#### [THE PROBLEM]
Pull each line containing "moment" from the data.

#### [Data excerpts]

La 2.025 5.125 8.905
Ga 0 7.598 8.937
Ga 6.762 5.175 9.034
Ga 6.762 8.37 10.573
Ga 6.762 13.042 10.647
La -2.191 8.691 10.716
La 2.191 8.691 10.716
La -2.031 13.067 10.763
La 2.031 13.067 10.763
Bi 3.372 2.717 11.01
Bi 10.152 2.717 11.01
La 0 2.758 10.993
La 6.762 2.678 11.201
Ga 0 6.124 11.164
La 4.842 5.925 11.525
La 8.682 5.925 11.525
La -4.977 10.608 11.707
La 4.977 10.608 11.707
Ga 0 10.81 11.667
La 1.785 0.265 13.215
La 11.739 0.265 13.215
Ga 6.762 0.062 13.256
La -1.92 4.948 13.397
La 1.92 4.948 13.397
La 0 8.194 13.721
Ga 6.762 4.749 13.759
La 6.762 8.115 13.929
Bi -3.39 8.155 13.913
Bi 3.39 8.155 13.913
La 4.571 2.182 14.206
La 8.952 2.182 14.206
La -2.031 11.397 14.16
La 2.031 11.397 14.16
Ga 0 2.503 14.349
Ga 6.762 11.421 14.276
Ga 0 5.697 15.889
Ga 6.762 3.275 15.985
La 4.737 5.748 16.017
La 8.787 5.748 16.017
Ga 0 10.245 16.225
La -4.786 10.329 16.317
La 4.786 10.329 16.317
Bi 3.313 0.005 16.479
Bi 10.21 0.005 16.479
La 0 0.107 16.544
La 6.762 0.058 16.602
La 1.877 3.263 16.744
La 11.646 3.263 16.744
La -1.817 7.845 16.941
La 1.817 7.845 16.941
Ga 6.762 8.024 16.943

A (112) slab (6 Bi, 12 Ga and 30 La atoms, net moment 8.1 μB), relaxed in r2SCAN+rVV10:
48
Lattice="9.092 0 0 0 12.1559 0 0 0 29.2008" pbc="T T F"
La 8.933 0.12 8.015
La 1.673 3.184 8.672
La 5.322 1.14 8.831
La 5.643 4.984 8.856
Ga 7.866 2.826 9.144
La 0.378 8.987 9.926
Bi 2.548 6.188 9.969
Bi 2.414 12.094 10.001
La 4.594 9.112 10.065
Ga 7.061 11.022 10.052
Ga 7.012 7.273 10.257
Ga 6.06 3.015 11.24
La 8.707 4.989 11.425
La 8.674 1.079 11.583
La 2.993 3.07 11.926
La 5.03 6.075 12.325
La 4.939 12.133 12.307
La 7.326 9.122 12.818
Ga 4.299 9.115 13.147
La 1.648 7.322 13.33
La 1.645 10.872 13.374
La 5.696 3.039 14.373
Ga 2.997 1.271 14.6
Ga 2.997 4.813 14.6
Bi 7.543 6.055 14.6
Bi 7.543 12.151 14.6
La 0.298 3.039 14.828
La 4.35 10.872 15.827
La 4.347 7.322 15.871
Ga 1.696 9.115 16.053
La 7.76 9.122 16.383
La 0.965 6.075 16.876
La 1.055 12.133 16.893
La 3.001 3.07 17.274
La 6.413 1.079 17.618
La 6.379 4.989 17.775
Ga 9.026 3.015 17.961
Ga 8.074 7.273 18.943
La 1.401 9.112 19.136
Ga 8.026 11.022 19.149
Bi 3.447 6.188 19.232
Bi 3.581 12.094 19.2
La 5.617 8.987 19.275
Ga 7.22 2.826 20.057
La 0.351 4.984 20.345
La 0.673 1.14 20.37
La 4.322 3.184 20.529
La 6.154 0.12 21.186

A (215) slab (10 Bi, 20 Ga and 50 La atoms, net moment 14.3 μB), relaxed in r2SCAN+rVV10 with the first 28 atoms held:
80
Lattice="15.1799 0 0 -3.012 14.8781 0 0 0 26.4024" pbc="T T F"
La 8.451 4.737 11.225
Bi 1.506 11.183 11.393
La 1.141 14.73 11.39
La -2.043 11.417 11.648
La 10.313 13.912 11.946
La 10.501 1.529 12.244
Bi 6.952 1.764 12.499
La 4.304 13.095 12.503
La 0.006 8.21 12.668
Ga 5.951 10.335 12.729
La 12.002 4.897 12.926
Ga 2.805 6.911 12.917
La 0.578 4.493 13.052
Ga 13.532 2.074 13.188
La 4.335 4.089 13.178
La 1.151 0.776 13.437
Ga 7.374 13.528 13.376
Bi 9.385 7.222 13.605
La 9.021 10.769 13.602
La 5.836 7.456 13.86
La 3.012 9.951 14.158
La 0.188 12.446 14.456
La 12.183 9.134 14.715
Bi 11.819 12.681 14.711
La 7.885 4.249 14.88
Ga 13.83 6.374 14.941
La 4.701 0.936 15.138
Ga 10.684 2.95 15.129
La 9.764 9.302 7.821
La 6.46 6.471 8.056
Bi 6.371 9.824 8.135
Ga 8.287 3.913 8.394
La 2.536 1.176 8.486
La -0.182 12.446 8.465
La 11.236 13.184 8.456
Ga 2.346 14.674 8.685
Ga 12.532 10.352 8.835
La 3.641 11.914 8.825
Ga 9.475 6.436 8.886
La 11.354 3.973 9.03
La 0.061 8.898 9.132
Bi 11.722 0.478 9.206
La 8.263 0.836 9.338
La 5.407 3.052 9.431
La 2.502 5.505 10.017
Bi -0.965 5.721 10.196
La 14.564 2.214 10.335
La 7.355 12.252 10.328
Ga 10.206 10.881 10.455
Ga -1.963 14.277 10.472
La 4.13 8.887 10.646
La 11.66 7.906 10.83
Ga 5.562 6.042 10.934
La 7.927 8.507 10.874
Ga 2.526 2.675 11.131
La 8.475 0.486 15.247
La 12.18 0.118 15.424
Ga 3.212 12.928 15.429
Ga 0.084 9.639 15.612
La 1.789 6.781 15.789
La 6.015 11.628 15.758
Bi 2.095 3.282 15.939
La 13.724 3.51 16.041
La 10.992 5.945 16.648
La 8.126 8.386 16.699
La 0.704 0.133 16.861
Bi 4.567 8.597 16.899
La 5.148 5.192 17.13
Ga 6.494 2.347 17.187
La 9.663 11.962 17.276
Ga 11.039 9.251 17.444
Ga 0.527 13.802 17.425
La 2 10.857 17.546
Ga 8.131 5.494 17.608
La -1.349 7.893 17.617
La -1.734 11.547 17.713
La 9.496 2.695 17.989
Bi 6.996 14.134 17.962
La 3.573 14.313 18.128
La 3.659 1.849 18.417

A (001) slab (4 Bi, 8 Ga and 20 La atoms, net moment 1.1 μB), relaxed in r2SCAN+rVV10:
32
Lattice="8.5955 0 0 0 8.5955 0 0 0 29.1637" pbc="T T F"
Bi 0 0 8.093
La 2.816 1.211 9.334
La 7.385 2.816 9.334
La 1.211 5.78 9.334
La 5.78 7.385 9.334
La 4.298 4.298 10.881
Ga 5.556 1.305 11.197
Ga 1.305 3.04 11.197
Ga 7.29 5.556 11.197
Ga 3.04 7.29 11.197
La 0 0 11.535
La 3.027 1.343 13.17
La 7.252 3.027 13.17
La 1.343 5.569 13.17
La 5.569 7.252 13.17
Bi 4.298 4.298 14.353
Bi 0 0 14.811
La 5.641 1.271 15.993
La 1.271 2.955 15.993
La 7.325 5.641 15.993
La 2.955 7.325 15.993
La 4.298 4.298 17.629
Ga 2.992 1.258 17.967
Ga 7.338 2.992 17.967
Ga 1.258 5.603 17.967
Ga 5.603 7.338 17.967
La 0 0 18.283
La 5.508 1.482 19.83
La 1.482 3.087 19.83
La 7.114 5.508 19.83
La 3.087 7.114 19.83
Bi 4.298 4.298 21.071

A (314) slab (10 Bi, 20 Ga and 50 La atoms, net moment 15.4 μB), relaxed in r2SCAN+rVV10:
80
Lattice="9.092 0 0 -0.9658 25.9383 0 0 0 27.3354" pbc="T T F"
La 0.348 22.864 8.209
La 4.116 7.875 8.665
La 5.478 12.167 8.699
La 1.562 13.922 9.058
Ga 6.741 9.313 9.182
Bi 2.491 10.744 9.455
La 0.094 17.284 9.452
Bi 6.514 23.652 9.527
La 4.948 4.093 9.605
Ga 7.777 14.01 9.663
Ga 0.8 20.352 9.756
La 5.306 15.822 9.873
Ga 1.928 24.507 10.103
La 5.369 0.288 10.223
La 6.865 20.185 10.209
La 3.433 21.953 10.313
La 0.534 0.448 10.513
La 1.702 4.835 10.91
La 7.323 6.867 10.908
La 8.561 11.199 10.995
Ga 3.114 2.153 11.26
Bi 7.608 3.238 11.307
Ga 4.299 6.553 11.362
La 5.039 9.874 11.535
Bi 2.426 16.191 11.491
Ga 6.005 13.126 11.613
Ga 6.957 17.454 11.83
La -0.066 22.756 11.773
La 1.681 8.391 11.993
La 2.971 12.788 12.267
La -0.523 14.827 12.521
La 0.447 19.161 12.598
La 4.169 19.037 12.675
La 5.526 23.604 12.883
Ga 6.899 20.843 13.203
La 2.224 25.474 13.172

#### [EXERCISE SOLUTION]
A (112) slab (6 Bi, 12 Ga and 30 La atoms, net moment 8.1 μB), relaxed in r2SCAN+rVV10:
A (215) slab (10 Bi, 20 Ga and 50 La atoms, net moment 14.3 μB), relaxed in r2SCAN+rVV10 with the first 28 atoms held:
A (001) slab (4 Bi, 8 Ga and 20 La atoms, net moment 1.1 μB), relaxed in r2SCAN+rVV10:
A (314) slab (10 Bi, 20 Ga and 50 La atoms, net moment 15.4 μB), relaxed in r2SCAN+rVV10:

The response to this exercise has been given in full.